BRIEF – Write out, word for word, the part of the listing below that opens with the line containing "Predictions of a model fitted to DFT for real" and closes with the line containing "With ML-DFT (r2SCAN), we", keeping both of those lines and adding no others.

SUPPLIED ENTRIES –
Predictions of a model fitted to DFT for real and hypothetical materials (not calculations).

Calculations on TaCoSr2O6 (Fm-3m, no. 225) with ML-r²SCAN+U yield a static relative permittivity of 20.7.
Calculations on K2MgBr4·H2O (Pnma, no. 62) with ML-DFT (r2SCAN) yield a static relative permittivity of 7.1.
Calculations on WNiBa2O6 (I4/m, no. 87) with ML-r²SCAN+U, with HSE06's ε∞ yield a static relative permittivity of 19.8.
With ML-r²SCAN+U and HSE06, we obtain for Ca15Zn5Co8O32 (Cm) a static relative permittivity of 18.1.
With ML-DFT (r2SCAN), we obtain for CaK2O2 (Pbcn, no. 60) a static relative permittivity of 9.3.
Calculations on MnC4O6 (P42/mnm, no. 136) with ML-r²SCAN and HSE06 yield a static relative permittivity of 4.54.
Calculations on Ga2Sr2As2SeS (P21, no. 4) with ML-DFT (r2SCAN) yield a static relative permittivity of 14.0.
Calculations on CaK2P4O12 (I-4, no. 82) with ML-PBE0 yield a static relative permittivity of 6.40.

* * *

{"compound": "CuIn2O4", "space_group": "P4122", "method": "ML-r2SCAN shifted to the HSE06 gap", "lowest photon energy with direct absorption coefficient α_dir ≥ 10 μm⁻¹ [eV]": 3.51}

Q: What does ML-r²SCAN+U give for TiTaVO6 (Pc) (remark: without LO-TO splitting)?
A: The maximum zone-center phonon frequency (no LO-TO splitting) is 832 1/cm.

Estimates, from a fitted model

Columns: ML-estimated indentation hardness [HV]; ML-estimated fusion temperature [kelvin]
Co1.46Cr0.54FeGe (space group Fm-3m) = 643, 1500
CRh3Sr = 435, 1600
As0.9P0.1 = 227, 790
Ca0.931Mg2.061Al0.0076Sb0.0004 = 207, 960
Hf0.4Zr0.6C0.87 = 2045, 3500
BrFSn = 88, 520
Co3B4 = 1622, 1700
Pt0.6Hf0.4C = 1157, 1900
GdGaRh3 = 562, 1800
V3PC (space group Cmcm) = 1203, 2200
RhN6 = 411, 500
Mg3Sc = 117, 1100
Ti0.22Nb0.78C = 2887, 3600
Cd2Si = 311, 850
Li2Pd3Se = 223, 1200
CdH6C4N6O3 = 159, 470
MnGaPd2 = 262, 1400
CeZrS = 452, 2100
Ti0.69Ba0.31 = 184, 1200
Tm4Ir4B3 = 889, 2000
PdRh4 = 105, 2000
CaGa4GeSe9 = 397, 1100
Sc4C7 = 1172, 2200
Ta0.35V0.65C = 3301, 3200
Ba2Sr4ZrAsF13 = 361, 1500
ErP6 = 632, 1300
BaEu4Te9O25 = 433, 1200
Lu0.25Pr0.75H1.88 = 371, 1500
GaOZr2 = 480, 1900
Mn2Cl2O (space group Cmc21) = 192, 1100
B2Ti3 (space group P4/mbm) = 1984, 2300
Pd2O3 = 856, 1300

...

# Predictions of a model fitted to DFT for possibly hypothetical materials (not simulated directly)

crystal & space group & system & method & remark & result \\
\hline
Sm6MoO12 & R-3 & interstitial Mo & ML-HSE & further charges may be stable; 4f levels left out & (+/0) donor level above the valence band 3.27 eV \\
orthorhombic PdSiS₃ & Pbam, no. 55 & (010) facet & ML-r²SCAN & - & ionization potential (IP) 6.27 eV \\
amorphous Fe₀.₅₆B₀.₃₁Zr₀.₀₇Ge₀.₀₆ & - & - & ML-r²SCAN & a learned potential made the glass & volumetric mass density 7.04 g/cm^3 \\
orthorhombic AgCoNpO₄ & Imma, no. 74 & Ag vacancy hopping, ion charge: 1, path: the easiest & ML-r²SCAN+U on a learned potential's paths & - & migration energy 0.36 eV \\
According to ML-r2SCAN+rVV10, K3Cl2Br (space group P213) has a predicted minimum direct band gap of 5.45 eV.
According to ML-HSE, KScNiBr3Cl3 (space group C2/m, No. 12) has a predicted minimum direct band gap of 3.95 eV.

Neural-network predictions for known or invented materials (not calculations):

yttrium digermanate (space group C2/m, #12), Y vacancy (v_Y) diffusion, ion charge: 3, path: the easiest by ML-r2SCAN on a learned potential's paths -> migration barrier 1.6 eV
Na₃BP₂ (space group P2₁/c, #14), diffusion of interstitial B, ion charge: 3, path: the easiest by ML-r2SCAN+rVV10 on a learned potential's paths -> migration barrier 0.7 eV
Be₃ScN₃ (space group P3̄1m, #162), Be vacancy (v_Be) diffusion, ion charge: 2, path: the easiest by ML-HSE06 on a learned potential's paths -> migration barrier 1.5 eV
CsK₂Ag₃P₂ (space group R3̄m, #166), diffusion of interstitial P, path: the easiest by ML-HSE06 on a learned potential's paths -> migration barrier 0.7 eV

EXERCISE OUTPUT –
Predictions of a model fitted to DFT for real and hypothetical materials (not calculations).

Calculations on TaCoSr2O6 (Fm-3m, no. 225) with ML-r²SCAN+U yield a static relative permittivity of 20.7.
Calculations on K2MgBr4·H2O (Pnma, no. 62) with ML-DFT (r2SCAN) yield a static relative permittivity of 7.1.
Calculations on WNiBa2O6 (I4/m, no. 87) with ML-r²SCAN+U, with HSE06's ε∞ yield a static relative permittivity of 19.8.
With ML-r²SCAN+U and HSE06, we obtain for Ca15Zn5Co8O32 (Cm) a static relative permittivity of 18.1.
With ML-DFT (r2SCAN), we obtain for CaK2O2 (Pbcn, no. 60) a static relative permittivity of 9.3.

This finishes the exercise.